» **EXERCISE DIRECTIONS**
Return all the data, word for word.

▼

{"formula": "AgAsCu2S4", "sg": "I-4", "xc": "HSE06", "computed minimum direct band gap [eV]": 0.88}
{"formula": "Ba2Ca2OSb2", "sg": "I4/mmm", "xc": "r²SCAN", "bulk modulus [GPa]": 43}
{"formula": "HfIrO6Pt", "sg": "P2_1/c", "xc": "r2SCAN+rVV10", "theoretical density [g/cm³]": 11.23, "energy above the convex hull of competing phases [meV/atom]": 42, "E_coh per atom [eV/atom]": 5.97, "electronic density of states at the Fermi level N(E_F) [per eV per atom]": 0.21}
{"formula": "InScSe3", "sg": "R-3m", "xc": "r2SCAN+rVV10", "theoretical density [g/cm³]": 4.88, "E_coh per atom [eV/atom]": 4.27, "electronic density of states at the Fermi level N(E_F) [per eV per atom]": 0.058}
{"formula": "Cs2HgO6Te2(11-2)", "sg": "C2/m", "xc": "r²SCAN", "surface energy [J m⁻²]": 0.2}
{"formula": "Cu3Fe8MgO16", "sg": "P-4m2", "xc": "r2SCAN+U", "elastic shear modulus [GPa]": 69, "Young's modulus of elasticity [GPa]": 182}
{"formula": "O4TiV2", "sg": "Fd-3m", "xc": "r²SCAN", "elastic shear modulus [GPa]": 64, "Young's modulus of elasticity [GPa]": 171}
{"formula": "Ga2Sn2O5", "sg": "Cmmm", "xc": "r2SCAN+rVV10", "ΔH_f [eV/atom]": -1.6}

▲

» **ANSWER SPACE**
{"formula": "AgAsCu2S4", "sg": "I-4", "xc": "HSE06", "computed minimum direct band gap [eV]": 0.88}
{"formula": "Ba2Ca2OSb2", "sg": "I4/mmm", "xc": "r²SCAN", "bulk modulus [GPa]": 43}
{"formula": "HfIrO6Pt", "sg": "P2_1/c", "xc": "r2SCAN+rVV10", "theoretical density [g/cm³]": 11.23, "energy above the convex hull of competing phases [meV/atom]": 42, "E_coh per atom [eV/atom]": 5.97, "electronic density of states at the Fermi level N(E_F) [per eV per atom]": 0.21}
{"formula": "InScSe3", "sg": "R-3m", "xc": "r2SCAN+rVV10", "theoretical density [g/cm³]": 4.88, "E_coh per atom [eV/atom]": 4.27, "electronic density of states at the Fermi level N(E_F) [per eV per atom]": 0.058}
{"formula": "Cs2HgO6Te2(11-2)", "sg": "C2/m", "xc": "r²SCAN", "surface energy [J m⁻²]": 0.2}
{"formula": "Cu3Fe8MgO16", "sg": "P-4m2", "xc": "r2SCAN+U", "elastic shear modulus [GPa]": 69, "Young's modulus of elasticity [GPa]": 182}
{"formula": "O4TiV2", "sg": "Fd-3m", "xc": "r²SCAN", "elastic shear modulus [GPa]": 64, "Young's modulus of elasticity [GPa]": 171}
{"formula": "Ga2Sn2O5", "sg": "Cmmm", "xc": "r2SCAN+rVV10", "ΔH_f [eV/atom]": -1.6}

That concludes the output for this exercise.